**What you have to do**: Lines outside the range are not wanted. Give again exactly the lines between the line holding "## amorphous Hf81Al19 oxynitride with 27% N" and the line holding "DC dielectric constant: 20.6", inclusive, from the listing below.

^^^^^^^^

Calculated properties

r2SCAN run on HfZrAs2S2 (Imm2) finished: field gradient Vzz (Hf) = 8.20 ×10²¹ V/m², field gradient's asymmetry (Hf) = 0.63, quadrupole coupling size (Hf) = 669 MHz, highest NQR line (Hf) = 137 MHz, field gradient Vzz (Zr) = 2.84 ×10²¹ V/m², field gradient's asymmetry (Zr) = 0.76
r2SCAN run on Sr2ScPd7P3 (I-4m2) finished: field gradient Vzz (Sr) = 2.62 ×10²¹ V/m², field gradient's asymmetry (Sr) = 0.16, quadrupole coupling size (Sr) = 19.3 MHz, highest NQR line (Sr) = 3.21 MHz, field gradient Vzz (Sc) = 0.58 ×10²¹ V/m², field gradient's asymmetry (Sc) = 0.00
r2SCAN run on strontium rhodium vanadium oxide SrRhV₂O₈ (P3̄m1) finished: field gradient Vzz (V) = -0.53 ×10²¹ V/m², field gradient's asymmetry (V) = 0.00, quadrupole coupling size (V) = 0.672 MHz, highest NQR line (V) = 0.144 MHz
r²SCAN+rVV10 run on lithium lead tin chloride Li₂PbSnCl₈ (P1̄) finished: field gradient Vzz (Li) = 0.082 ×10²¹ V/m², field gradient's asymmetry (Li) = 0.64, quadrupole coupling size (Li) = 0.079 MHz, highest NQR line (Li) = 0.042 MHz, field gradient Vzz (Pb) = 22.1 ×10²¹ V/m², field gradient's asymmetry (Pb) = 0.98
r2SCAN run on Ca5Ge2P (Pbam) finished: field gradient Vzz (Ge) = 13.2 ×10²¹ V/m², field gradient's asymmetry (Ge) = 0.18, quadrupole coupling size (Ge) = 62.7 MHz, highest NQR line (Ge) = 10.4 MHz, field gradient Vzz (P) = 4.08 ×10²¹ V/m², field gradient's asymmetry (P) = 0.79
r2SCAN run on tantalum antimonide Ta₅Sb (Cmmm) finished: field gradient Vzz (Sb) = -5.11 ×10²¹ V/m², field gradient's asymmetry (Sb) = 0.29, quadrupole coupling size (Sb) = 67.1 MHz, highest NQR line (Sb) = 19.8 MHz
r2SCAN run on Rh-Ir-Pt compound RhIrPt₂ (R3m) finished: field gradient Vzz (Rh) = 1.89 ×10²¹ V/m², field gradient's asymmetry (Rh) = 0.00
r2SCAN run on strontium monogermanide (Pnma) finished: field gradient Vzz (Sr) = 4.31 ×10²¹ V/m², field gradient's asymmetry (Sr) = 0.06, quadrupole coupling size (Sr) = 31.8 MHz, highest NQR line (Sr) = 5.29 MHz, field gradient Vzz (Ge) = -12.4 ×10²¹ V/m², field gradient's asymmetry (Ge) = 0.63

^^^^^^^^

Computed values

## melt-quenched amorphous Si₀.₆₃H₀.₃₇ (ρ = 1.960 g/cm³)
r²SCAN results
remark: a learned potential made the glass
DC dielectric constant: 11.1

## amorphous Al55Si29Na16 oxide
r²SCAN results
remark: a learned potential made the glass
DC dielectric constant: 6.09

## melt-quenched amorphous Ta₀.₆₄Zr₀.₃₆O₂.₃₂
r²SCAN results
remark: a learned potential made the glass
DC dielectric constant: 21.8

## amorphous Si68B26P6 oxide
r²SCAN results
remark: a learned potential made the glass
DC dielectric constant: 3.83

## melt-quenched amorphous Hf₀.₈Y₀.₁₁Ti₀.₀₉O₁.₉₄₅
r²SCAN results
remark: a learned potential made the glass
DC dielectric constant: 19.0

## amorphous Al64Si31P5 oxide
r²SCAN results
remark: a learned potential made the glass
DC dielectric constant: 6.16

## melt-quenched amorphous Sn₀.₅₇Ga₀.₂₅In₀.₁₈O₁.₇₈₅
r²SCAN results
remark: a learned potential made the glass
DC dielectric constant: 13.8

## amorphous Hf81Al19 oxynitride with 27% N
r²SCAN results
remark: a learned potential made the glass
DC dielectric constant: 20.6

^^^^^^^^

**Expected output**:
## amorphous Hf81Al19 oxynitride with 27% N
r²SCAN results
remark: a learned potential made the glass
DC dielectric constant: 20.6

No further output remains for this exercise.